[REQUIRED ACTION]: Reproduce the listing below exactly, from its first line down to and including the line with "O 0.584 4.513 1.052".

[SUPPLIED MATERIAL]:

--*--

Relaxed structures: InZr on amorphous ZrO2

The learned potential PET-MAD made the oxide and the electrode by melting and quenching. DFT then relaxed the atoms toward forces of 0.1 eV/Å.

A periodic stack of oxide and electrode (In25O84Zr66), relaxed in r2SCAN:
175
Lattice="10.5 0 0 0 10.5 0 0 0 25.5144" pbc="T T T"
Zr 1.238 6.24 0.198
Zr 10.194 2.654 0.728
O 8.265 7.816 0.83
Zr 9.622 9.602 0.777
O 0.469 0.732 0.994
Zr 6.943 1.274 1.015
O 5.387 2.884 1.117
O 0.584 4.513 1.052
O 0.443 7.93 1.079
O 3.448 0.565 1.185
O 5.116 8.347 1.265
O 8.135 3.054 1.413
Zr 6.757 4.575 1.736
O 4.9 5.786 1.732
O 7.87 10.075 1.824
O 2.799 3.113 1.899
O 2.203 6.231 2.136
Zr 1.897 0.316 2.439
Zr 7.101 8.175 2.375
O 2.642 8.921 2.588
O 7.597 6.092 2.741
Zr 3.964 7.308 2.799
O 0.173 2.69 2.866
O 6.015 1.158 2.957
O 0.119 9.695 2.993
Zr 4.399 2.591 3.148
Zr 1.478 4.391 3.073
Zr 0.954 7.75 3.206
O 5.892 3.994 3.578
O 10.485 5.956 3.553
O 5.607 7.782 3.849
O 2.943 1.172 3.924
O 8.474 8.184 3.917
O 8.526 1.018 4.242
O 3.22 4.126 4.195
Zr 8.677 6.13 4.518
O 2.697 7.119 4.478
Zr 9.793 2.615 4.722
O 8.406 4.141 4.711
Zr 6.598 0.865 4.942
Zr 9.539 9.783 4.948
O 0.859 3.946 5.062
O 4.983 2.184 5.187
O 0.52 8.288 5.168
O 5.099 9.986 5.184
O 0.315 0.939 5.415
Zr 6.218 4.125 5.589
O 6.79 6.144 5.587
Zr 3.55 0.694 5.88
Zr 5.945 8.083 5.9
O 7.578 9.653 5.899
Zr 2.68 4.125 6.207
Zr 2.248 7.788 6.347
O 7.203 2.389 6.362
O 4.602 4.487 6.606
O 2.221 9.884 6.618
O 4.221 7.826 6.67
O 2.448 2.183 6.761
O 2.12 5.914 7.231
Zr 0.672 0.705 7.427
In 10.027 3.973 7.703
In 9.255 6.897 7.663
Zr 8.273 9.606 7.888
Zr 7.94 2.032 8.218
In 5.356 0.156 8.423
Zr 1.345 5.733 9.226
In 6.423 7.798 9.435
In 7.928 5.004 9.572
In 1.57 8.874 9.612
In 0.877 2.707 9.929
In 9.618 0.265 10.215
In 3.179 0.882 10.164
In 4.447 5.822 10.264
In 5.646 3.051 10.363
Zr 9.416 7.735 10.627
Zr 6.666 0.257 11.017
Zr 8.54 2.749 11.461
Zr 4.191 8.683 11.522
Zr 2.935 3.719 11.742
In 10.188 5.181 12.033
Zr 2.102 6.754 11.968
Zr 6.964 5.26 12.44
In 7.064 8.184 12.424
In 0.915 9.417 12.553
In 3.475 0.68 13.107
In 0.721 2.18 13.131
Zr 8.728 0.175 13.189
Zr 6.097 2.492 13.459
Zr 9.497 7.583 13.917
In 4.24 5.222 13.986
Zr 8.823 3.606 14.391
Zr 2.874 8.168 14.51
Zr 5.729 9.796 14.466
Zr 1.322 5.28 14.585
Zr 6.441 6.784 15.156
Zr 3.354 2.662 15.316
Zr 0.263 0.114 15.39
In 7.783 1.185 15.747
Zr 6.267 3.852 16.346
In 8.966 5.799 16.371
In 0.633 3.125 16.518
In 0.667 7.737 16.453
Zr 8.036 8.842 16.847
In 5.23 0.984 16.956
Zr 3.406 5.476 17.021
In 4.732 8.305 16.961
In 2.552 10.396 17.134
In 9.684 0.942 17.92
O 6.782 3.741 18.391
O 2.216 5.411 18.827
O 4.753 5.551 18.785
O 7.375 8.622 18.836
Zr 6.684 6.556 18.989
O 5.725 0.746 19.109
O 8.631 5.691 19.087
O 3.501 2.363 19.347
Zr 0.211 5.946 19.291
O 1.297 7.66 19.449
O 8.392 1.684 19.516
Zr 5.089 3.617 19.636
O 0.059 3.786 19.556
Zr 3.377 7.019 19.82
Zr 8.383 3.707 19.854
Zr 0.975 9.623 19.893
Zr 3.946 0.406 20.102
Zr 7.367 10.474 20.064
Zr 1.848 3.071 20.348
O 9.427 9.704 20.33
O 5.428 7.428 20.411
O 3.094 9.124 20.365
O 1.478 1.062 20.503
O 6.667 4.921 20.637
O 3.556 4.391 20.903
O 10.408 5.956 21.243
O 5.902 2.63 21.314
O 5.672 10.149 21.413
O 3.162 6.892 21.827
O 3.534 1.298 21.91
O 8.747 3.467 21.875
O 0.835 8.958 21.957
O 7.913 0.517 22.15
O 1.485 3.58 22.314
Zr 5.68 8.14 22.306
O 7.736 8.236 22.4
Zr 9.391 9.542 22.401
Zr 6.447 4.351 22.642
Zr 3.148 4.952 22.816
Zr 5.382 1.341 22.943
O 10.405 0.812 23.017
Zr 10.071 5.02 22.975
O 8.028 5.585 23.08
O 5.129 5.924 23.086
Zr 2.28 8.199 23.172
O 4.146 9.127 23.21
Zr 1.909 1.212 23.312
Zr 8.752 1.986 23.376
O 4.494 3.439 23.452
O 1.519 6.144 23.574
O 6.848 2.611 23.807
O 3.857 1.206 24.326
O 9.788 3.427 24.347
O 2.031 9.938 24.284
Zr 8.076 7.191 24.421
O 6.085 7.883 24.377
O 9.411 8.918 24.361
O 9.881 6.188 24.68
O 1.677 2.453 24.874
O 5.955 0.249 25.067
O 3.285 4.985 25.071
O 3.093 7.657 25.123
O 8.744 1.089 25.348
Zr 4.904 6.458 25.311
Zr 4.111 9.742 25.33
O 6.765 5.534 25.442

--*--

[COMPLETED TASK]:
Relaxed structures: InZr on amorphous ZrO2

The learned potential PET-MAD made the oxide and the electrode by melting and quenching. DFT then relaxed the atoms toward forces of 0.1 eV/Å.

A periodic stack of oxide and electrode (In25O84Zr66), relaxed in r2SCAN:
175
Lattice="10.5 0 0 0 10.5 0 0 0 25.5144" pbc="T T T"
Zr 1.238 6.24 0.198
Zr 10.194 2.654 0.728
O 8.265 7.816 0.83
Zr 9.622 9.602 0.777
O 0.469 0.732 0.994
Zr 6.943 1.274 1.015
O 5.387 2.884 1.117
O 0.584 4.513 1.052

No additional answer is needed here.